Only certain lines below are wanted: those starting at the line containing "O 4.278 -11.082 0.919" and ending at the line containing "O 0.752 -12.782 6.884", both included, each retyped exactly.

----- Records shown

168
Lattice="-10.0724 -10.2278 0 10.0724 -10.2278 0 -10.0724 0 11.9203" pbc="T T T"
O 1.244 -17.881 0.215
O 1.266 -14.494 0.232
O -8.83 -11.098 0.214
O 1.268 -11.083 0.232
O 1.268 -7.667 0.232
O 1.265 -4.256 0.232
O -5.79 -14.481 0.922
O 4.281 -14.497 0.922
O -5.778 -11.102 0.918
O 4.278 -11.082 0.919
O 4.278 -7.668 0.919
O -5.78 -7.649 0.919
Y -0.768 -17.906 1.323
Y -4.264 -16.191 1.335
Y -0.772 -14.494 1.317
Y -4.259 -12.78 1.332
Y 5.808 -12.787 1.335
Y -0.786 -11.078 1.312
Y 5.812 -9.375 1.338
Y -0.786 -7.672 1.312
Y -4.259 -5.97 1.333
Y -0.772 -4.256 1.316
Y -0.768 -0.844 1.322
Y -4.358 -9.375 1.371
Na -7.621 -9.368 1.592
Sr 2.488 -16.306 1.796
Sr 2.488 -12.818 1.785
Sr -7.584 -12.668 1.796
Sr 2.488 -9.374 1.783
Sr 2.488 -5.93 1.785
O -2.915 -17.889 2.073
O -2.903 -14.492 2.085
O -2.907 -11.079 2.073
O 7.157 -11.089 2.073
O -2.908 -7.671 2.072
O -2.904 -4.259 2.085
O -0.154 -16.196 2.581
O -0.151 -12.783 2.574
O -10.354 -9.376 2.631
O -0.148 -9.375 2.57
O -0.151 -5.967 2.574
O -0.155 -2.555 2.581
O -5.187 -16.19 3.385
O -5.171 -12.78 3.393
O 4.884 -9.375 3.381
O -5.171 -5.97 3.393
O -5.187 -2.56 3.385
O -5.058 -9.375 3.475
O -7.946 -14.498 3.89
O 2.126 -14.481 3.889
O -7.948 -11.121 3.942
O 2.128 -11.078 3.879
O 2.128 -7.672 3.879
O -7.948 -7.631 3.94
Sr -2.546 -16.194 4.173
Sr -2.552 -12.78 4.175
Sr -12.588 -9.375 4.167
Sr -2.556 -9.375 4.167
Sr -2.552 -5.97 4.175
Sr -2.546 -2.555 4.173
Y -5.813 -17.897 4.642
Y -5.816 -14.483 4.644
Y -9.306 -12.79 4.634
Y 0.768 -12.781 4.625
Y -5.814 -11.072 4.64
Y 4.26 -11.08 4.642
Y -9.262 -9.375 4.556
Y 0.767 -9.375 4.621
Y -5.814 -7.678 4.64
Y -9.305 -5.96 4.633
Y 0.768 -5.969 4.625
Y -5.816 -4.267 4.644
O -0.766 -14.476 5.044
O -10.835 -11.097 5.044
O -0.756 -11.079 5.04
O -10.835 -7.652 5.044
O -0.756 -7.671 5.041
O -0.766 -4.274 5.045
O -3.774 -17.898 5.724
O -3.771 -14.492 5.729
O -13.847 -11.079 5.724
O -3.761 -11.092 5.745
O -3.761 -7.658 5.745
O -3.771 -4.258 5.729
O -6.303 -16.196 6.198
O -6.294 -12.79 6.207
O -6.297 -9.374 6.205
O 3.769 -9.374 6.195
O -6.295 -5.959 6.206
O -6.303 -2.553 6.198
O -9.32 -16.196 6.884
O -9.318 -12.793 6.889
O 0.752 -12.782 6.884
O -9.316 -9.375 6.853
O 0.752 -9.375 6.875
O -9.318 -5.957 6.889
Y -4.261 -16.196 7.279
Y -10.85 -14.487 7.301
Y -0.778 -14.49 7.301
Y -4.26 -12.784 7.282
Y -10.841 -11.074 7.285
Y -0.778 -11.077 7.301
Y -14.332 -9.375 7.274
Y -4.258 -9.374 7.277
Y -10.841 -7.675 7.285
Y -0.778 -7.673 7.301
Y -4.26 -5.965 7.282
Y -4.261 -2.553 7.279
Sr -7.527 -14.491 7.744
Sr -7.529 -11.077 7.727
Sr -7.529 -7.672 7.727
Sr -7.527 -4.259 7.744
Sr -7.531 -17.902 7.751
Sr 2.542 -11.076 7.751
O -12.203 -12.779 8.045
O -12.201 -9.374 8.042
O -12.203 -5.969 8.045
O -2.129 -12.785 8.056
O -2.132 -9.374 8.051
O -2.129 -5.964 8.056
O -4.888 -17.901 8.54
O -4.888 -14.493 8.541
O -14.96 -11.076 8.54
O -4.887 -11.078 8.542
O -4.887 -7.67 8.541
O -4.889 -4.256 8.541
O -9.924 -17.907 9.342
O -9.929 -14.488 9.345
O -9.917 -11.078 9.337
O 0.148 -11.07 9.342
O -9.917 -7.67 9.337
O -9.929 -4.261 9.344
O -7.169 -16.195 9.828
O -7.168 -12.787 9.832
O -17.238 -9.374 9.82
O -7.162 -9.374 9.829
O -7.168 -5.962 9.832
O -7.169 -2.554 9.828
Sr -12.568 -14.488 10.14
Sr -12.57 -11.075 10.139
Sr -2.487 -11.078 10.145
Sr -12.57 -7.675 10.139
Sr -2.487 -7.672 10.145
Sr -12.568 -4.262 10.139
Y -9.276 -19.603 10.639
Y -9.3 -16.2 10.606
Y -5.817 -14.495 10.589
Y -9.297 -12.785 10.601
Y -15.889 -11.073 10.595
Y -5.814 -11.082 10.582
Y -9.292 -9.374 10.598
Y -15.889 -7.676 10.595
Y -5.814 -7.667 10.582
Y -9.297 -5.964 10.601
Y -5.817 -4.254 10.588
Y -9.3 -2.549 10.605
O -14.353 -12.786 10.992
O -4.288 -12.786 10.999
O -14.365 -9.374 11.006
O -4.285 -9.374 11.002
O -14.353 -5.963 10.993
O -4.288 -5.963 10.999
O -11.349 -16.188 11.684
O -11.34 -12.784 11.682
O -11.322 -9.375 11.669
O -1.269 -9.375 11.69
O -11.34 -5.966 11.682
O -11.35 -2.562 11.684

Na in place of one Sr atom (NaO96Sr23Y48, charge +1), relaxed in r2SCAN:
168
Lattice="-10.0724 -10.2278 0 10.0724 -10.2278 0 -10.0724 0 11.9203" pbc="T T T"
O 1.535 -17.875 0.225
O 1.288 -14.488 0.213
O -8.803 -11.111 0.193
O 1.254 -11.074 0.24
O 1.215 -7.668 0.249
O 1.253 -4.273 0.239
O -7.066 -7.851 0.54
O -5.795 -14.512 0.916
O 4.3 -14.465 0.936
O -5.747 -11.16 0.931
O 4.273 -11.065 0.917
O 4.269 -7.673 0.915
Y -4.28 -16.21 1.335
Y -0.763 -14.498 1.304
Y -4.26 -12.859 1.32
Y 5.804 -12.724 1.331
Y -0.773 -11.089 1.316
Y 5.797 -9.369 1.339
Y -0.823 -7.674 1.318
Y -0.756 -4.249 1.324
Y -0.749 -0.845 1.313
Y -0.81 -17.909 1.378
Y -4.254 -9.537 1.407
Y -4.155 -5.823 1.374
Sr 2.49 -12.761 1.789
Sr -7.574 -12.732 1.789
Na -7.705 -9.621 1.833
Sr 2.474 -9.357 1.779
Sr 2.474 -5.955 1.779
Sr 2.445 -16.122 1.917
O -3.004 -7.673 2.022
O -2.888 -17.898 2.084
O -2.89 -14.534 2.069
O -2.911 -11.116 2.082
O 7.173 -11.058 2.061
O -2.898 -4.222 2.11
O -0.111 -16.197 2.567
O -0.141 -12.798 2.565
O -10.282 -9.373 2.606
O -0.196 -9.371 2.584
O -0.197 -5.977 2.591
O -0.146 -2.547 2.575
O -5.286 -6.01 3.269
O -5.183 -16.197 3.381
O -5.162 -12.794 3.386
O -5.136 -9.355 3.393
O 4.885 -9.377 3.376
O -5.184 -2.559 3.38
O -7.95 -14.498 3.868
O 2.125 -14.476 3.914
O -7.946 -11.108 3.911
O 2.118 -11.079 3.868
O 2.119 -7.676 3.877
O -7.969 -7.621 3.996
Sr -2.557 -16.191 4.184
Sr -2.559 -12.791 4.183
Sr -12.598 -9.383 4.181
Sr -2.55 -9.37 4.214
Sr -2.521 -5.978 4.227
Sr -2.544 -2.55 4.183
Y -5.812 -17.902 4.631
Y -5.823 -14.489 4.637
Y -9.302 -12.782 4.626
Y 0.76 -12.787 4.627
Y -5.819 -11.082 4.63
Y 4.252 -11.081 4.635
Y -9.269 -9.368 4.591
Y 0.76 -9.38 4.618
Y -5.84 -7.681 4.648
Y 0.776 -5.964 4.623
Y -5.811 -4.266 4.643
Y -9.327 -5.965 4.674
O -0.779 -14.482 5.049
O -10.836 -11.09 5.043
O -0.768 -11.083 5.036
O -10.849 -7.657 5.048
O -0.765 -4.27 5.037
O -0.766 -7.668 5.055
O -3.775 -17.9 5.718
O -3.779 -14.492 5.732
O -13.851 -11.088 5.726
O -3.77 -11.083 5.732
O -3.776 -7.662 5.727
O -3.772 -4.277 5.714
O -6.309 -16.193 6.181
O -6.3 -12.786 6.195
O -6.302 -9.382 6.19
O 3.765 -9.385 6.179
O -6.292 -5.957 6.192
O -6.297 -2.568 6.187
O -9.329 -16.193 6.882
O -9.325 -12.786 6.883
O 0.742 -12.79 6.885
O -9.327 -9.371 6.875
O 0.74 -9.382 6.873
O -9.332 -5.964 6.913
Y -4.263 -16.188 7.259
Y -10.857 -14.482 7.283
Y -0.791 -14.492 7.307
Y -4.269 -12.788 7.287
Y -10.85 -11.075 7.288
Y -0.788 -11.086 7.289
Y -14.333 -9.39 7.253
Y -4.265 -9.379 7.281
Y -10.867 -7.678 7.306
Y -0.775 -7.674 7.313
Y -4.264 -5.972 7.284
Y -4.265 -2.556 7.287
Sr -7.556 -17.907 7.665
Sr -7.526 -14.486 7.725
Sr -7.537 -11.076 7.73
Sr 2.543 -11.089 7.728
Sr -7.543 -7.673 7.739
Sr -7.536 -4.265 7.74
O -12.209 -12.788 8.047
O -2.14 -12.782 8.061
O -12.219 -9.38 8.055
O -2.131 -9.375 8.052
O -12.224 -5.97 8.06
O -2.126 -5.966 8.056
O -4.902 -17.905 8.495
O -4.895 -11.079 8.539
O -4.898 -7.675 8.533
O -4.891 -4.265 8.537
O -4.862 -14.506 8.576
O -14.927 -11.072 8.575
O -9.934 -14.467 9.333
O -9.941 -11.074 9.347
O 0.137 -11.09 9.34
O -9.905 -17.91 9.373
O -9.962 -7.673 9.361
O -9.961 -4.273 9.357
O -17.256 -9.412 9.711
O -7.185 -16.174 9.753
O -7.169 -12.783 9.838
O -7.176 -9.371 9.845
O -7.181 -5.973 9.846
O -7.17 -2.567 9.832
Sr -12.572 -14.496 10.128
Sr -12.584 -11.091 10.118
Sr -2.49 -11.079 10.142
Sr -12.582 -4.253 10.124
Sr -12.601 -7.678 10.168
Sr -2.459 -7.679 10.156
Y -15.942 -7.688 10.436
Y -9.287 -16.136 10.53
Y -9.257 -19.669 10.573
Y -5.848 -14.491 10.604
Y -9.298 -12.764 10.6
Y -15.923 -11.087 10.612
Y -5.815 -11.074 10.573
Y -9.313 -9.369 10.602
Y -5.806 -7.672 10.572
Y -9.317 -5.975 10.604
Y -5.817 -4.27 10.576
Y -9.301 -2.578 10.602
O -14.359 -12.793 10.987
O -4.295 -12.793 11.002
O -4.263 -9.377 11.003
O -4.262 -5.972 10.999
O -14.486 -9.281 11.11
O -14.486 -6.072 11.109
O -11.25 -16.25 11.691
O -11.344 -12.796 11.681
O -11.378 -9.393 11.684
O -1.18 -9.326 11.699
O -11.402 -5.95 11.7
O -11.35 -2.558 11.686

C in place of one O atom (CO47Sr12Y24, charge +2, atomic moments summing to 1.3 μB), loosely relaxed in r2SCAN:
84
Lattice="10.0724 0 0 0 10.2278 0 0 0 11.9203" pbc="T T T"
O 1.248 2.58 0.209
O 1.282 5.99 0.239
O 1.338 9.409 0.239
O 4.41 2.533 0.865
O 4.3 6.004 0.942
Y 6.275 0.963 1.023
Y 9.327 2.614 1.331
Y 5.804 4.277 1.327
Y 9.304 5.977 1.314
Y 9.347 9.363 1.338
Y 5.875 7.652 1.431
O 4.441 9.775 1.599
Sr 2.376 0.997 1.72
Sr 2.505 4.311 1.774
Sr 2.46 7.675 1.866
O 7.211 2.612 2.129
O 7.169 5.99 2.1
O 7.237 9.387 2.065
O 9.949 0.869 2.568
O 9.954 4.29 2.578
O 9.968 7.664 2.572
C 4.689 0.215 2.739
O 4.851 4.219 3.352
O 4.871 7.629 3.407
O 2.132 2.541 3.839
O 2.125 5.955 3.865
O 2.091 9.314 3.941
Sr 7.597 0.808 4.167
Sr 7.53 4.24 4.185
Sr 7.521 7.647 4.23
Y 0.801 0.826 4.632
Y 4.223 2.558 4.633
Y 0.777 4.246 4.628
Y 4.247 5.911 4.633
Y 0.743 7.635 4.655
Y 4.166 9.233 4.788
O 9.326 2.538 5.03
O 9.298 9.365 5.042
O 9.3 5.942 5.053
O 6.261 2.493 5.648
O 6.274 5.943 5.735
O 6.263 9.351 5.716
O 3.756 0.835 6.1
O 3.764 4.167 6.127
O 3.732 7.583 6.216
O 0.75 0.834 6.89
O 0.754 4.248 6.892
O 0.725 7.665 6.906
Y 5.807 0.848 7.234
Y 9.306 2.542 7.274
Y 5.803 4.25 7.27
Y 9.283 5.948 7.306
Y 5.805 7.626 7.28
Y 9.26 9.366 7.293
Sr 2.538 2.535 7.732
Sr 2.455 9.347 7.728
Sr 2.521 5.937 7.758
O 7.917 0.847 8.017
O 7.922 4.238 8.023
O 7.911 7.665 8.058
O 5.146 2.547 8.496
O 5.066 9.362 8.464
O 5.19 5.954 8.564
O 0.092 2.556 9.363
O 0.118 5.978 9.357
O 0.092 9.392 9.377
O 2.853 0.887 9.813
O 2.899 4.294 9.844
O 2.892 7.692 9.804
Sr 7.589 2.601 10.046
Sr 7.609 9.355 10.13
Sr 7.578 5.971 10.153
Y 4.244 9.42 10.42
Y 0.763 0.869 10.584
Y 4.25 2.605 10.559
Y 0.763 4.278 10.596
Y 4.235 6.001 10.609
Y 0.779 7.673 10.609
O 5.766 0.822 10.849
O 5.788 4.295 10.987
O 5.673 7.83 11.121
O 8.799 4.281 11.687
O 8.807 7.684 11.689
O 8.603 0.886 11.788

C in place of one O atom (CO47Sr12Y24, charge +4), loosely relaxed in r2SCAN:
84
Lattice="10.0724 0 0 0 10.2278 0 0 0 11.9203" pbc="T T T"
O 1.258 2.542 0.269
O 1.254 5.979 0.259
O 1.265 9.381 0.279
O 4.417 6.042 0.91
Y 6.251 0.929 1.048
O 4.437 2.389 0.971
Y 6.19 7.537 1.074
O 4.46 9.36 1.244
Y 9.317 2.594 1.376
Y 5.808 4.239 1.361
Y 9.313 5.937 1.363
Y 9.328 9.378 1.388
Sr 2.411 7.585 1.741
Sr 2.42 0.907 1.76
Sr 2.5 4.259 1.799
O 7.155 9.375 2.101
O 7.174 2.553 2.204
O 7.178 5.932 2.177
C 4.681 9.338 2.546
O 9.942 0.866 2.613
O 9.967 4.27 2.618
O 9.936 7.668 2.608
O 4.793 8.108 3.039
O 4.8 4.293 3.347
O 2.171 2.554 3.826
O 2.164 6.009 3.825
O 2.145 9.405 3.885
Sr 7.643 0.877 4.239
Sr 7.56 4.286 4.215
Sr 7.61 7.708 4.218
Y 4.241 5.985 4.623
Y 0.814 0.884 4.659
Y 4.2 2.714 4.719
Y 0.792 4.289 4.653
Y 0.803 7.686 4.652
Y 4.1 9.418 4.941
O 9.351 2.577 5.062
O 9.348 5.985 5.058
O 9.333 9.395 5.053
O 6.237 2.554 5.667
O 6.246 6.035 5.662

----------

# Solution to this task
O 4.278 -11.082 0.919
O 4.278 -7.668 0.919
O -5.78 -7.649 0.919
Y -0.768 -17.906 1.323
Y -4.264 -16.191 1.335
Y -0.772 -14.494 1.317
Y -4.259 -12.78 1.332
Y 5.808 -12.787 1.335
Y -0.786 -11.078 1.312
Y 5.812 -9.375 1.338
Y -0.786 -7.672 1.312
Y -4.259 -5.97 1.333
Y -0.772 -4.256 1.316
Y -0.768 -0.844 1.322
Y -4.358 -9.375 1.371
Na -7.621 -9.368 1.592
Sr 2.488 -16.306 1.796
Sr 2.488 -12.818 1.785
Sr -7.584 -12.668 1.796
Sr 2.488 -9.374 1.783
Sr 2.488 -5.93 1.785
O -2.915 -17.889 2.073
O -2.903 -14.492 2.085
O -2.907 -11.079 2.073
O 7.157 -11.089 2.073
O -2.908 -7.671 2.072
O -2.904 -4.259 2.085
O -0.154 -16.196 2.581
O -0.151 -12.783 2.574
O -10.354 -9.376 2.631
O -0.148 -9.375 2.57
O -0.151 -5.967 2.574
O -0.155 -2.555 2.581
O -5.187 -16.19 3.385
O -5.171 -12.78 3.393
O 4.884 -9.375 3.381
O -5.171 -5.97 3.393
O -5.187 -2.56 3.385
O -5.058 -9.375 3.475
O -7.946 -14.498 3.89
O 2.126 -14.481 3.889
O -7.948 -11.121 3.942
O 2.128 -11.078 3.879
O 2.128 -7.672 3.879
O -7.948 -7.631 3.94
Sr -2.546 -16.194 4.173
Sr -2.552 -12.78 4.175
Sr -12.588 -9.375 4.167
Sr -2.556 -9.375 4.167
Sr -2.552 -5.97 4.175
Sr -2.546 -2.555 4.173
Y -5.813 -17.897 4.642
Y -5.816 -14.483 4.644
Y -9.306 -12.79 4.634
Y 0.768 -12.781 4.625
Y -5.814 -11.072 4.64
Y 4.26 -11.08 4.642
Y -9.262 -9.375 4.556
Y 0.767 -9.375 4.621
Y -5.814 -7.678 4.64
Y -9.305 -5.96 4.633
Y 0.768 -5.969 4.625
Y -5.816 -4.267 4.644
O -0.766 -14.476 5.044
O -10.835 -11.097 5.044
O -0.756 -11.079 5.04
O -10.835 -7.652 5.044
O -0.756 -7.671 5.041
O -0.766 -4.274 5.045
O -3.774 -17.898 5.724
O -3.771 -14.492 5.729
O -13.847 -11.079 5.724
O -3.761 -11.092 5.745
O -3.761 -7.658 5.745
O -3.771 -4.258 5.729
O -6.303 -16.196 6.198
O -6.294 -12.79 6.207
O -6.297 -9.374 6.205
O 3.769 -9.374 6.195
O -6.295 -5.959 6.206
O -6.303 -2.553 6.198
O -9.32 -16.196 6.884
O -9.318 -12.793 6.889
O 0.752 -12.782 6.884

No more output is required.